__PROBLEM TO SOLVE__
Quote exactly the lines running from the line with "Mg₂C (dimagnesium carbide)" to the end of the entries, including both, and nothing else.

__STORED DATA__

Crystal & Symmetry & System & Theory & Remark & M_tot per cell [μ_B] & Maximum local spin moment [μ_B] \\
\hline
Mg₂C (dimagnesium carbide) & Fm-3m & Pd-on-Mg substitution (Pd(Mg)), 6.25% Pd-doped & LDA & doubtful & 0.235 & 0.046 \\
Mo₂S₃Te & Pmm2 & neutral vacancy on the Mo sublattice (V(Mo)) (site 4 of 4), 24-atom host supercell & TM & doubtful: the moment doesn't fit the electron count, so bands are partly filled on this k-mesh & 2.771 & 0.301 \\
scheelite-type strontium molybdate & - & Ag-on-Mo substitution (Ag(Mo)), substitution level 1/4 & r2SCAN & - & 3 & 0.695 \\
chalcopyrite silver aluminum selenide & - & Pb-on-Al substitution (Pb(Al)), substitution level 1/10 & r²SCAN+rVV10 & - & 0.998 & 0.121 \\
Computed values

Formula & Symmetry & System & Method & Remark & Result \\
\hline
rhombohedral B₅P₃AsSb & R3m & +1.8% [1-100]/[0001] shear strain & PET-OMat-S (machine-learned potential) & - & strain energy Es 1.565 meV/atom; shear stress τ 1.966 GPa \\
orthorhombic LuNi₂Ge₂ & Fmmm & - & PBEsol & - & computed band gap Eg 0.00 eV \\
monoclinic InSnI₂Br & Cm & - & WC & doubtful: it includes the strain energy of another functional's geometry & formation enthalpy -0.68 eV/atom \\
rhombohedral Ag₃SbSe₃ & R3c & constrained to the Ag₃SbS₃ lattice & GW (G0W0 from r2SCAN) & - & computed lowest direct bandgap 1.401 eV \\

__RESULT__
Mg₂C (dimagnesium carbide) & Fm-3m & Pd-on-Mg substitution (Pd(Mg)), 6.25% Pd-doped & LDA & doubtful & 0.235 & 0.046 \\
Mo₂S₃Te & Pmm2 & neutral vacancy on the Mo sublattice (V(Mo)) (site 4 of 4), 24-atom host supercell & TM & doubtful: the moment doesn't fit the electron count, so bands are partly filled on this k-mesh & 2.771 & 0.301 \\
scheelite-type strontium molybdate & - & Ag-on-Mo substitution (Ag(Mo)), substitution level 1/4 & r2SCAN & - & 3 & 0.695 \\
chalcopyrite silver aluminum selenide & - & Pb-on-Al substitution (Pb(Al)), substitution level 1/10 & r²SCAN+rVV10 & - & 0.998 & 0.121 \\
Computed values

Formula & Symmetry & System & Method & Remark & Result \\
\hline
rhombohedral B₅P₃AsSb & R3m & +1.8% [1-100]/[0001] shear strain & PET-OMat-S (machine-learned potential) & - & strain energy Es 1.565 meV/atom; shear stress τ 1.966 GPa \\
orthorhombic LuNi₂Ge₂ & Fmmm & - & PBEsol & - & computed band gap Eg 0.00 eV \\
monoclinic InSnI₂Br & Cm & - & WC & doubtful: it includes the strain energy of another functional's geometry & formation enthalpy -0.68 eV/atom \\
rhombohedral Ag₃SbSe₃ & R3c & constrained to the Ag₃SbS₃ lattice & GW (G0W0 from r2SCAN) & - & computed lowest direct bandgap 1.401 eV \\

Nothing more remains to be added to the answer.